Your instructions
Look through the lines below for the word "tantalum", and copy every line that has it.

Information shown below:

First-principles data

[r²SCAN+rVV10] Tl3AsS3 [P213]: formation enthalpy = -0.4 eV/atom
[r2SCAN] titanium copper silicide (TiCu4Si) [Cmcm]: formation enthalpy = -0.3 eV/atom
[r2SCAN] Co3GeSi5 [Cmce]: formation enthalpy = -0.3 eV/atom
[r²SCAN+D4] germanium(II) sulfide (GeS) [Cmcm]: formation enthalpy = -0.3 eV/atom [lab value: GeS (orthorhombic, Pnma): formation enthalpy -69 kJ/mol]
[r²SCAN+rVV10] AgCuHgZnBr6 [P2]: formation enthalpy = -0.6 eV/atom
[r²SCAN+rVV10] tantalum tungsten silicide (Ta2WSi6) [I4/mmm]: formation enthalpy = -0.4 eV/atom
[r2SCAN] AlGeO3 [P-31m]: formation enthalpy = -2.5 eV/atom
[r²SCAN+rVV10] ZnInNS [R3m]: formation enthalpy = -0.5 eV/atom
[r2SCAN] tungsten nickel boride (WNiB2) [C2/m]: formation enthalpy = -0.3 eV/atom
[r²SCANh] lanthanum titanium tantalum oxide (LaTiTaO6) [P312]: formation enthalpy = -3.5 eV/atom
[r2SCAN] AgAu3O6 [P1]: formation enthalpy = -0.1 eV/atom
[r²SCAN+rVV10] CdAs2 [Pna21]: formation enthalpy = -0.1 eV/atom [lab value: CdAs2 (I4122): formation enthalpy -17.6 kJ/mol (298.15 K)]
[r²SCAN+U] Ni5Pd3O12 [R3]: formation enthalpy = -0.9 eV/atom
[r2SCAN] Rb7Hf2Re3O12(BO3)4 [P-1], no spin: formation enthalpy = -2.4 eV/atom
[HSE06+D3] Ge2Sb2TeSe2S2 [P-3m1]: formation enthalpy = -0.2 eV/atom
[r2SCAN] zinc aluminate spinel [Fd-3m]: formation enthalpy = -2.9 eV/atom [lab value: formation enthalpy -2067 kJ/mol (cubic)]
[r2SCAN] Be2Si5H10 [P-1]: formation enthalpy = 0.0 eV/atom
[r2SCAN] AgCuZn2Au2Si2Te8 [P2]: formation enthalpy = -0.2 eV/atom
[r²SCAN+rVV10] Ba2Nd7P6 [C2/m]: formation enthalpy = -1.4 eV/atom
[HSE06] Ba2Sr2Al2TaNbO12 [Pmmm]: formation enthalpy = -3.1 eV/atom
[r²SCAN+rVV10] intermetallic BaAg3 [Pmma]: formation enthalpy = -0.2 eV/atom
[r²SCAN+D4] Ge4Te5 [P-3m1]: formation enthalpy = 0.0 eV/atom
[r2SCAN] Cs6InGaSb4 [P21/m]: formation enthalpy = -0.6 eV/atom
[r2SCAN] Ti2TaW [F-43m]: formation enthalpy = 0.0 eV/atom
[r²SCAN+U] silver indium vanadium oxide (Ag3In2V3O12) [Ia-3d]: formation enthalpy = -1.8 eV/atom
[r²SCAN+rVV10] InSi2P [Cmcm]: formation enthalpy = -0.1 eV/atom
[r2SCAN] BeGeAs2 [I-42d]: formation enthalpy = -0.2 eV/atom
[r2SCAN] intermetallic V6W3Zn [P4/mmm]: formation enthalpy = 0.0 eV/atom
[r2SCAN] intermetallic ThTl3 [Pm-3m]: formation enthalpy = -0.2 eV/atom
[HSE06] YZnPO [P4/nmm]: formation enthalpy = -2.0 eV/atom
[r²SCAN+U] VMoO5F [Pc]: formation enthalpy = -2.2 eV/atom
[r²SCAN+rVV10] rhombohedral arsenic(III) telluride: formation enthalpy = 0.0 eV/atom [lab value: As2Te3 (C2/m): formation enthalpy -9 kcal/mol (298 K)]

End of Information shown.

Your response
[r²SCAN+rVV10] tantalum tungsten silicide (Ta2WSi6) [I4/mmm]: formation enthalpy = -0.4 eV/atom
[r²SCANh] lanthanum titanium tantalum oxide (LaTiTaO6) [P312]: formation enthalpy = -3.5 eV/atom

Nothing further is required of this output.